> **Description of the task**
Please print the entries below exactly, from the line with "orthorhombic GaYO3 [Pnma], (301)" through the line with "tetragonal Ru2LiB2 [P4/mbm]", including both of those lines and leaving out all others.

> **Data provided**
[Start of section]
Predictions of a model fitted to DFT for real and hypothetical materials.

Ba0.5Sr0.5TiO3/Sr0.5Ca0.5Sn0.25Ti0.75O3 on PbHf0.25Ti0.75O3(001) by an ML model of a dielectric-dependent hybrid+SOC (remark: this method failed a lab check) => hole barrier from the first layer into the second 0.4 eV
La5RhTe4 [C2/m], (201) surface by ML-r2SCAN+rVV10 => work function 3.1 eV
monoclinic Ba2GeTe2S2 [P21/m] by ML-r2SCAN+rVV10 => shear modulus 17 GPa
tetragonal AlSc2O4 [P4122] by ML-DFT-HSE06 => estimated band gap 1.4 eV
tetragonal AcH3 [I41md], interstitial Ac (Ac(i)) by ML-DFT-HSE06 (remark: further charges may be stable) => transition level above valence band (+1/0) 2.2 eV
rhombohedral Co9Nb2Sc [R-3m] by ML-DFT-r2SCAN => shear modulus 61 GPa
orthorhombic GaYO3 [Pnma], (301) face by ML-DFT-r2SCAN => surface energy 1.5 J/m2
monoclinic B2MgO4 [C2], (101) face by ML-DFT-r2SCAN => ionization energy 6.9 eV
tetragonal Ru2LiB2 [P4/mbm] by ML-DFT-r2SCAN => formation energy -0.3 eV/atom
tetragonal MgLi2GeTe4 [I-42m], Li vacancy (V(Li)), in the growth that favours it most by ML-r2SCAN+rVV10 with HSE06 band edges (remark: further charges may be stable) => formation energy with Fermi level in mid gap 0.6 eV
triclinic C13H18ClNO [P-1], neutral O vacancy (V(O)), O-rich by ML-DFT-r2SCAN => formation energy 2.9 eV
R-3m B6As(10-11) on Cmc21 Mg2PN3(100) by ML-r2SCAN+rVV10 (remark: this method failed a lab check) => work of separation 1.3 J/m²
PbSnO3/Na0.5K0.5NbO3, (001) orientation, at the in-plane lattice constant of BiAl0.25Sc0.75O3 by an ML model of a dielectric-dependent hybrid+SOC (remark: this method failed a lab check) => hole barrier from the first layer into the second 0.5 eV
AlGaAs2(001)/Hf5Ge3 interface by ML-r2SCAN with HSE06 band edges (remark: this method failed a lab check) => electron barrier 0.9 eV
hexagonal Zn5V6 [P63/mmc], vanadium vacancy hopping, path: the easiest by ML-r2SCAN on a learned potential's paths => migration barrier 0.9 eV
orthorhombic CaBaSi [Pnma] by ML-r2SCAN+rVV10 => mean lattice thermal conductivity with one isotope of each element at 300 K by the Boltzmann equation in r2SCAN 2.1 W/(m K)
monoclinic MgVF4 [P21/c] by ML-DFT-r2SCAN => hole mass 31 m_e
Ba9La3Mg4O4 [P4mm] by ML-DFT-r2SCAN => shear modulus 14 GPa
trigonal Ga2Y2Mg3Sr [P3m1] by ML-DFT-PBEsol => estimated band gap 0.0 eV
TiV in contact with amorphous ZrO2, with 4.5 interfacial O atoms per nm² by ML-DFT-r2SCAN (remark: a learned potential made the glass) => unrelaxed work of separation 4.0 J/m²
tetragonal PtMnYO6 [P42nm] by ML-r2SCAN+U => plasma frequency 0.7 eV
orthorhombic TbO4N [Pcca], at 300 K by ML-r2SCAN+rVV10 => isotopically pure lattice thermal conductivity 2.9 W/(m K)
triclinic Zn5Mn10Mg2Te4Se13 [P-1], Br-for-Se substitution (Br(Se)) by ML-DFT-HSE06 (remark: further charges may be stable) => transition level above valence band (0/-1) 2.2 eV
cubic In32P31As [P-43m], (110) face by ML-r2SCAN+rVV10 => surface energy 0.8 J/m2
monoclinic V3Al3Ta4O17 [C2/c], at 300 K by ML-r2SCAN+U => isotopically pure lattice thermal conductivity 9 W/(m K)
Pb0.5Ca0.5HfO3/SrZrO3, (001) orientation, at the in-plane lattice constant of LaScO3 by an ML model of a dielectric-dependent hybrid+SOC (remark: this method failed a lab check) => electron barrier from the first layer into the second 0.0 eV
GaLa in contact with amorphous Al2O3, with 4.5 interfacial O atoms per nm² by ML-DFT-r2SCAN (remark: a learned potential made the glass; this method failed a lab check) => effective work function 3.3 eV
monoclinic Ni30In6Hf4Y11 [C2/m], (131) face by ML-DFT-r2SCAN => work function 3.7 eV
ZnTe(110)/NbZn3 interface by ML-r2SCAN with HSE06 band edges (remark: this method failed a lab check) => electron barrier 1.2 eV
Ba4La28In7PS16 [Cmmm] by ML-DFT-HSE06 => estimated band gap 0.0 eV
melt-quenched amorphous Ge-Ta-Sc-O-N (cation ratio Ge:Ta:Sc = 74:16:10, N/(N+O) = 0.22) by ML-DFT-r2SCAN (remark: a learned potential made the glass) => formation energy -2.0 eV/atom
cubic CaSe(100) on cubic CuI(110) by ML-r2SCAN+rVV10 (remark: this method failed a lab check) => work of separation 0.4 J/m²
[End of section]
> **Task result**
orthorhombic GaYO3 [Pnma], (301) face by ML-DFT-r2SCAN => surface energy 1.5 J/m2
monoclinic B2MgO4 [C2], (101) face by ML-DFT-r2SCAN => ionization energy 6.9 eV
tetragonal Ru2LiB2 [P4/mbm] by ML-DFT-r2SCAN => formation energy -0.3 eV/atom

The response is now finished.